- **Exercise details**: Print nothing but the lines below starting at the line that holds "Computed values" and ending at the line that holds "silicon nitride; P6₃/m, no.", including both, each exactly as written.

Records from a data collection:
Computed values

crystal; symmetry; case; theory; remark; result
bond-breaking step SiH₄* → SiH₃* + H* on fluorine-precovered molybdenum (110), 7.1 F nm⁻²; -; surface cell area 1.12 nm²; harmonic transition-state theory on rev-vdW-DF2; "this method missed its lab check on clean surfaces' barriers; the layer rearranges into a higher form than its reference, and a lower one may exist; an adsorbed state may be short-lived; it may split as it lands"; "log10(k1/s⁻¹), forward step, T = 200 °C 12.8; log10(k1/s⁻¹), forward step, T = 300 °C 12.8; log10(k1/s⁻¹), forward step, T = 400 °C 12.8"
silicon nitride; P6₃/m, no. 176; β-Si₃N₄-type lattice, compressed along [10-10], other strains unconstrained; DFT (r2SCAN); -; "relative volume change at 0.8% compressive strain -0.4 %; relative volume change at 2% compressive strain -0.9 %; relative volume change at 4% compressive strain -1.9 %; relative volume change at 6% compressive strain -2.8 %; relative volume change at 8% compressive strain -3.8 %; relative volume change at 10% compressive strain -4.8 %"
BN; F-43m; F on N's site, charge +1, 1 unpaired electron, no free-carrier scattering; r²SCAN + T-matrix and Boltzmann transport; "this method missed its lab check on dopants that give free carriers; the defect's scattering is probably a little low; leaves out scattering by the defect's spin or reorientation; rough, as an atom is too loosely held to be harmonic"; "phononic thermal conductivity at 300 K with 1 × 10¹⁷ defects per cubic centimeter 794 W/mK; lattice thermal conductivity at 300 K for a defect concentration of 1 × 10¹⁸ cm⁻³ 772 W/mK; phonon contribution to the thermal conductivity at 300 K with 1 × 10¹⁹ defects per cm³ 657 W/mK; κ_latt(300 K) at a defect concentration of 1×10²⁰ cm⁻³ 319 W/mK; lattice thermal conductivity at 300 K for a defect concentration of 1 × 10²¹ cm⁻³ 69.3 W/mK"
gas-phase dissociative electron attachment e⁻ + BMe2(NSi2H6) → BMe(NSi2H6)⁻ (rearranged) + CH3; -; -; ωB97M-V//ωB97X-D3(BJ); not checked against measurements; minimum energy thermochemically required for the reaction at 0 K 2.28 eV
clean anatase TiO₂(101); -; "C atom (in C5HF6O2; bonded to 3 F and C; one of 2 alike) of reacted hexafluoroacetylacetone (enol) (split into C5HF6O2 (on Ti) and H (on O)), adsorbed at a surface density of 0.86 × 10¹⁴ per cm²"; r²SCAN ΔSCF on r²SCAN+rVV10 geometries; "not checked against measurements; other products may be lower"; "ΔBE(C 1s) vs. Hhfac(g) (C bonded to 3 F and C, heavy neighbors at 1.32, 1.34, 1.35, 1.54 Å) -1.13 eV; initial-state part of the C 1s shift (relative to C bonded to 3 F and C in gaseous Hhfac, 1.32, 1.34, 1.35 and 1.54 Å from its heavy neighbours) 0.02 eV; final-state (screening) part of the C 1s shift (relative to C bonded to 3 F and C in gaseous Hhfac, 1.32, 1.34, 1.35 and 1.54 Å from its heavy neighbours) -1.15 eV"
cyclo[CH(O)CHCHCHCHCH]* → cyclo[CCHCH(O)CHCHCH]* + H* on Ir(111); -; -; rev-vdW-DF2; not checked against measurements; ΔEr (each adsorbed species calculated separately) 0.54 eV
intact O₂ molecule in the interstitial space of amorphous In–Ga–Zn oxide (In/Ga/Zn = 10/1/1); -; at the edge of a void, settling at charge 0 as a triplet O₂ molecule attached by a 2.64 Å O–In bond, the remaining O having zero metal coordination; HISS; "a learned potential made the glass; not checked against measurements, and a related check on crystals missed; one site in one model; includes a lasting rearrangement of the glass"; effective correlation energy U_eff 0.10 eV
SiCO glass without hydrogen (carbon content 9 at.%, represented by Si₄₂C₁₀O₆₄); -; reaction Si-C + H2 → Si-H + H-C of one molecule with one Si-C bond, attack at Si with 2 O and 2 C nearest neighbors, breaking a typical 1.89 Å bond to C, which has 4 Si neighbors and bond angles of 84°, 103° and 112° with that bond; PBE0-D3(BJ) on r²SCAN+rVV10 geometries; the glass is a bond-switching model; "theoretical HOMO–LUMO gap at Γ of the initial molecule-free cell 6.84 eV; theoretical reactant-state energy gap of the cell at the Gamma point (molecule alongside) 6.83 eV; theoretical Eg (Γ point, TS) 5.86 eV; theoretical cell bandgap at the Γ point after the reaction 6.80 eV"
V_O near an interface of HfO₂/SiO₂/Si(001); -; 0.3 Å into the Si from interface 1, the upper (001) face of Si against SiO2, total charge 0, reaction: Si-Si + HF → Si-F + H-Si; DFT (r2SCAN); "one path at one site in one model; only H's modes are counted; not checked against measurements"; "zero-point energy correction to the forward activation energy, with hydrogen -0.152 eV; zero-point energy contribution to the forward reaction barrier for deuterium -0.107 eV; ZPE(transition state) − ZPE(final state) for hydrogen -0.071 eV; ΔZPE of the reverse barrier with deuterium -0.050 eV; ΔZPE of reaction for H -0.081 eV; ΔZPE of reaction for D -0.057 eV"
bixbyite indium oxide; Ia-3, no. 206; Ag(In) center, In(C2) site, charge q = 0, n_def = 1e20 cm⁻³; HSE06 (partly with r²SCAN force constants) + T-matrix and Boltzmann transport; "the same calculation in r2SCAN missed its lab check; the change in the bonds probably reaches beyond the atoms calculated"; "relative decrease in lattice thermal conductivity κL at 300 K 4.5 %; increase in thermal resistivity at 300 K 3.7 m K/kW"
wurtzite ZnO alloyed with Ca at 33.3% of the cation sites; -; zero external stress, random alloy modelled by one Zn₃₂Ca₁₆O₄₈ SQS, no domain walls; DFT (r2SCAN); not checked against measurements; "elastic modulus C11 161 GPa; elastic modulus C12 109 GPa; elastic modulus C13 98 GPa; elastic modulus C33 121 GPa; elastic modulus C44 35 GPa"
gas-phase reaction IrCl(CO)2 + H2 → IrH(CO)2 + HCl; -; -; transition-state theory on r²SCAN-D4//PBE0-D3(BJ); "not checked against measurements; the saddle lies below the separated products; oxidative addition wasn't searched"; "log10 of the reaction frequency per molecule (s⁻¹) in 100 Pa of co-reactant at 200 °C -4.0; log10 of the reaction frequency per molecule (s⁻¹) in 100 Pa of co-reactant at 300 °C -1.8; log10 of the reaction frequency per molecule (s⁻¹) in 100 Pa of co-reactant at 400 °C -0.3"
* * *
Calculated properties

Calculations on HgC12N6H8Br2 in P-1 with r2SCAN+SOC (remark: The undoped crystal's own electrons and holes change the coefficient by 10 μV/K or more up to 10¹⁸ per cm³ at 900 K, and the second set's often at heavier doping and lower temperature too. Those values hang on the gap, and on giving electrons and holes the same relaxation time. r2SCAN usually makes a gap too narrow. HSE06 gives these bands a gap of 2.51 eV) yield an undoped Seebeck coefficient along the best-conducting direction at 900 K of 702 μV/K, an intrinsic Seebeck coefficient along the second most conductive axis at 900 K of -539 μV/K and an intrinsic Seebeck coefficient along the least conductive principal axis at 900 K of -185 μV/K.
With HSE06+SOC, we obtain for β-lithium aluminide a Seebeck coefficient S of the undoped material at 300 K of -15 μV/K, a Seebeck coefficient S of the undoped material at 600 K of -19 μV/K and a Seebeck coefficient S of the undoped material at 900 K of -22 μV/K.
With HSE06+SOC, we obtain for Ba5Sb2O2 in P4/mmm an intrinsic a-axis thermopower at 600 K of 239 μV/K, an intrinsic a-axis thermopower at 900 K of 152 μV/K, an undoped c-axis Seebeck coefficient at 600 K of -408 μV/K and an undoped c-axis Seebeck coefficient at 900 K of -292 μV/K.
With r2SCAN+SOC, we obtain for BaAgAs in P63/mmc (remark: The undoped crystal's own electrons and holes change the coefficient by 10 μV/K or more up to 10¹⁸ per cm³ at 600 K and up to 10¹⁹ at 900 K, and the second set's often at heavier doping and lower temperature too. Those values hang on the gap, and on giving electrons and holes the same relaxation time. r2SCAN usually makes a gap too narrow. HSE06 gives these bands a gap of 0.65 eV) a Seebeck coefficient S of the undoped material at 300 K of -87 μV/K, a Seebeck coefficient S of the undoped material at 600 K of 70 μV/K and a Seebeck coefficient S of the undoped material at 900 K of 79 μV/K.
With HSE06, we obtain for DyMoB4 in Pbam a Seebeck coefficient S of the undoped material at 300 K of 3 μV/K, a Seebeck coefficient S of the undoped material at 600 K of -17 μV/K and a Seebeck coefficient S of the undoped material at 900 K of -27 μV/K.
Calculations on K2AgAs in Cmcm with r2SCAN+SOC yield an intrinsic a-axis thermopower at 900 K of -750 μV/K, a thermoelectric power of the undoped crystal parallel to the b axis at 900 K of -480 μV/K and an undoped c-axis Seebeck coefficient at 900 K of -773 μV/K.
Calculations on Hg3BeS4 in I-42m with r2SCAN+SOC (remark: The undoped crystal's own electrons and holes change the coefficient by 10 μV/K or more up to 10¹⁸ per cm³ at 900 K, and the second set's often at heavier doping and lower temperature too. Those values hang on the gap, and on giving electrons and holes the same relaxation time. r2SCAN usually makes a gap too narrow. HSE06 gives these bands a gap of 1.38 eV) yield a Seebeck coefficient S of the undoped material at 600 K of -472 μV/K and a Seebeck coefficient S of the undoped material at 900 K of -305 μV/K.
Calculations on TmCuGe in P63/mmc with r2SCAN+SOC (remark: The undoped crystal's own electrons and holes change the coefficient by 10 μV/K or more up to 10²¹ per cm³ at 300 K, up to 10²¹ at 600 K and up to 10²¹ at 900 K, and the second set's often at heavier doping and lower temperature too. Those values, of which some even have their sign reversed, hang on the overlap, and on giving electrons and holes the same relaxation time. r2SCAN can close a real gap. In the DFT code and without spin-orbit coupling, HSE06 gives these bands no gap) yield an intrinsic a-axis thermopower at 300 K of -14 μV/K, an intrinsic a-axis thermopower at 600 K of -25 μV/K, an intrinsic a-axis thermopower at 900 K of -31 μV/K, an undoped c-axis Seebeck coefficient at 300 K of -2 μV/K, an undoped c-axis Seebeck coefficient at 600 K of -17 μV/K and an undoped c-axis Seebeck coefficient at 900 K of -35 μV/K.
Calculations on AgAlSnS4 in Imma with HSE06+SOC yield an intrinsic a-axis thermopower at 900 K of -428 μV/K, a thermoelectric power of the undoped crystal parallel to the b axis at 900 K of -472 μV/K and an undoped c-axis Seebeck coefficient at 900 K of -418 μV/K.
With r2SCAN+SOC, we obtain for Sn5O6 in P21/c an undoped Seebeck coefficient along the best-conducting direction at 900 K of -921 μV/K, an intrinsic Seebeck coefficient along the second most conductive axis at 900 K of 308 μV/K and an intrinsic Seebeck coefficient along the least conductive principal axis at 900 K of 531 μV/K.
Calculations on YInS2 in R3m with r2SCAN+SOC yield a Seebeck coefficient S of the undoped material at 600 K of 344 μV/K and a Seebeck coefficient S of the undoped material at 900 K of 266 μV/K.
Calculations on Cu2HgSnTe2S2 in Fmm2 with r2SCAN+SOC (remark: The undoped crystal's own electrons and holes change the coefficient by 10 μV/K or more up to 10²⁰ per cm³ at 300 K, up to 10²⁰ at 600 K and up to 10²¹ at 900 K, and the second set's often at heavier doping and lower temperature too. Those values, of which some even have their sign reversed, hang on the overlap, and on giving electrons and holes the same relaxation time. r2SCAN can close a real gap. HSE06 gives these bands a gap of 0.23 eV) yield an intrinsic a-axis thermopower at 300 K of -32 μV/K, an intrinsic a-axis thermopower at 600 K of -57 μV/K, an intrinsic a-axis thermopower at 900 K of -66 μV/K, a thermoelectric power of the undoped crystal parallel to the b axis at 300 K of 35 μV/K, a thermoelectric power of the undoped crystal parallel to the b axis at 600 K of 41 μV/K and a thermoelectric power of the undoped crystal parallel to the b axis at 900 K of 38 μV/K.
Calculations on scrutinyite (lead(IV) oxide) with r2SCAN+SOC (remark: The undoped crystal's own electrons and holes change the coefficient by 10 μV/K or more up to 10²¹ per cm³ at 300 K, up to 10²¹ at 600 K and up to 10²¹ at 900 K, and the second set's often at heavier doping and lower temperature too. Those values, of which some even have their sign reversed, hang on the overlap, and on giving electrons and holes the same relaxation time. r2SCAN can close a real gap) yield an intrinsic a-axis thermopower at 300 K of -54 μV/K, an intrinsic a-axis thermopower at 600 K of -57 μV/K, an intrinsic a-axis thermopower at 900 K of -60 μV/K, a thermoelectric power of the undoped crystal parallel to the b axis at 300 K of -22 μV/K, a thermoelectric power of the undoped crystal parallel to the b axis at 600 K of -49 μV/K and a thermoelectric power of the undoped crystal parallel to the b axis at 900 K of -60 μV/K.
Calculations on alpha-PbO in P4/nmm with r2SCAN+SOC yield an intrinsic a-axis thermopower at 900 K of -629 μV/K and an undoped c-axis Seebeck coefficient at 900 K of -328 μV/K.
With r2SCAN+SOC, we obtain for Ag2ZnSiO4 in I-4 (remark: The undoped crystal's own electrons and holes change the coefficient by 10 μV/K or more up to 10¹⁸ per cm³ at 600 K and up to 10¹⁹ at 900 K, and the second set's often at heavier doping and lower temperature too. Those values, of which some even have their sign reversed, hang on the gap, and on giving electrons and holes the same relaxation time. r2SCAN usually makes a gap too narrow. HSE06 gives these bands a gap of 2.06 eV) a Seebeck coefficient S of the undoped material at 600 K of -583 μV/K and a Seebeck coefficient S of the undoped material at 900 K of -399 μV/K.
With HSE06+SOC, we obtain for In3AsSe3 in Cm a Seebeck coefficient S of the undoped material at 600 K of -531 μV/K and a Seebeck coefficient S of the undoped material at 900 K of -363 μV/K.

- **Result**:
Computed values

crystal; symmetry; case; theory; remark; result
bond-breaking step SiH₄* → SiH₃* + H* on fluorine-precovered molybdenum (110), 7.1 F nm⁻²; -; surface cell area 1.12 nm²; harmonic transition-state theory on rev-vdW-DF2; "this method missed its lab check on clean surfaces' barriers; the layer rearranges into a higher form than its reference, and a lower one may exist; an adsorbed state may be short-lived; it may split as it lands"; "log10(k1/s⁻¹), forward step, T = 200 °C 12.8; log10(k1/s⁻¹), forward step, T = 300 °C 12.8; log10(k1/s⁻¹), forward step, T = 400 °C 12.8"
silicon nitride; P6₃/m, no. 176; β-Si₃N₄-type lattice, compressed along [10-10], other strains unconstrained; DFT (r2SCAN); -; "relative volume change at 0.8% compressive strain -0.4 %; relative volume change at 2% compressive strain -0.9 %; relative volume change at 4% compressive strain -1.9 %; relative volume change at 6% compressive strain -2.8 %; relative volume change at 8% compressive strain -3.8 %; relative volume change at 10% compressive strain -4.8 %"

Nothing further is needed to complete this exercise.